Search the material below for the string "trigonal" and list each line that holds it.

## Exercise data:
== == ==
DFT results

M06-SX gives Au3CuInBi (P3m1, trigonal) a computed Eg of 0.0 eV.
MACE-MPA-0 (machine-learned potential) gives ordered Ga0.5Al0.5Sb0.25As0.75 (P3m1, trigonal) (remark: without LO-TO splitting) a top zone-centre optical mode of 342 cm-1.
== == ==
## The answer:
M06-SX gives Au3CuInBi (P3m1, trigonal) a computed Eg of 0.0 eV.
MACE-MPA-0 (machine-learned potential) gives ordered Ga0.5Al0.5Sb0.25As0.75 (P3m1, trigonal) (remark: without LO-TO splitting) a top zone-centre optical mode of 342 cm-1.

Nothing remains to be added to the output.